- _EXERCISE_
In full and without deviation, reproduce the records that follow.

[Opening SUPPLIED RECORDS section]

gas-phase reaction Ir(thd)3 → Ir(thd)2 + thd, thd: 2,2,6,6-tetramethyl-3,5-heptanedionato
functional: r2SCAN-D4//PBE0-D3(BJ)
remark: not checked against measurements
ΔH_diss(298 K) of the bond: 334.9 kJ/mol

| Formula | System | Method | Remark | Result |
|---|---|---|---|---|
| amorphous-phase MgSiO₃ | reaction Si-O + H2O → Si-OH + H-O of one molecule with one Si-O bond, one bond chosen as representative, 1.62 Å long, coordination 4 O at the attacked Si and 2 Si at the leaving O, angle at that O 122° | transition-state theory on r2SCAN+rVV10 | not checked against measurements; a learned potential made the glass; other bonds change too; may be several orders of magnitude too high; the search is unsure in glasses with a metal; the highest of 2 saddles; rough, as the saddle's unstable mode wasn't resolved; the attacked bond doesn't fully break; no tunnelling or back reaction | log10 of the number of reactions per bond per second at 25 °C when equilibrated with the gas at 1 bar -15.0 |
| amorphous In-Ga-Zn oxide (In:Ga:Zn = 1:3:6) | O atom (bonded to 1 Ga and 3 Zn; 2.34 Å from the defect) at interstitial H (charge -1; as a hydroxyl; nearest metals Zn at 2.4 Å, Ga at 2.4 Å, Zn at 2.6 Å, Ga at 2.9 Å and Zn at 3.2 Å) | LAK on r2SCAN geometries | such values missed their lab check; a learned potential made the glass; it may ionize in a larger cell; metals trap two of the electrons, and in HSE06 such forms are almost never as stable as charge +1 | ¹⁷O NMR quadrupolar coupling parameter C_Q -2.17 MHz |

[Closing SUPPLIED RECORDS section]

- _RESULT_
gas-phase reaction Ir(thd)3 → Ir(thd)2 + thd, thd: 2,2,6,6-tetramethyl-3,5-heptanedionato
functional: r2SCAN-D4//PBE0-D3(BJ)
remark: not checked against measurements
ΔH_diss(298 K) of the bond: 334.9 kJ/mol

| Formula | System | Method | Remark | Result |
|---|---|---|---|---|
| amorphous-phase MgSiO₃ | reaction Si-O + H2O → Si-OH + H-O of one molecule with one Si-O bond, one bond chosen as representative, 1.62 Å long, coordination 4 O at the attacked Si and 2 Si at the leaving O, angle at that O 122° | transition-state theory on r2SCAN+rVV10 | not checked against measurements; a learned potential made the glass; other bonds change too; may be several orders of magnitude too high; the search is unsure in glasses with a metal; the highest of 2 saddles; rough, as the saddle's unstable mode wasn't resolved; the attacked bond doesn't fully break; no tunnelling or back reaction | log10 of the number of reactions per bond per second at 25 °C when equilibrated with the gas at 1 bar -15.0 |
| amorphous In-Ga-Zn oxide (In:Ga:Zn = 1:3:6) | O atom (bonded to 1 Ga and 3 Zn; 2.34 Å from the defect) at interstitial H (charge -1; as a hydroxyl; nearest metals Zn at 2.4 Å, Ga at 2.4 Å, Zn at 2.6 Å, Ga at 2.9 Å and Zn at 3.2 Å) | LAK on r2SCAN geometries | such values missed their lab check; a learned potential made the glass; it may ionize in a larger cell; metals trap two of the electrons, and in HSE06 such forms are almost never as stable as charge +1 | ¹⁷O NMR quadrupolar coupling parameter C_Q -2.17 MHz |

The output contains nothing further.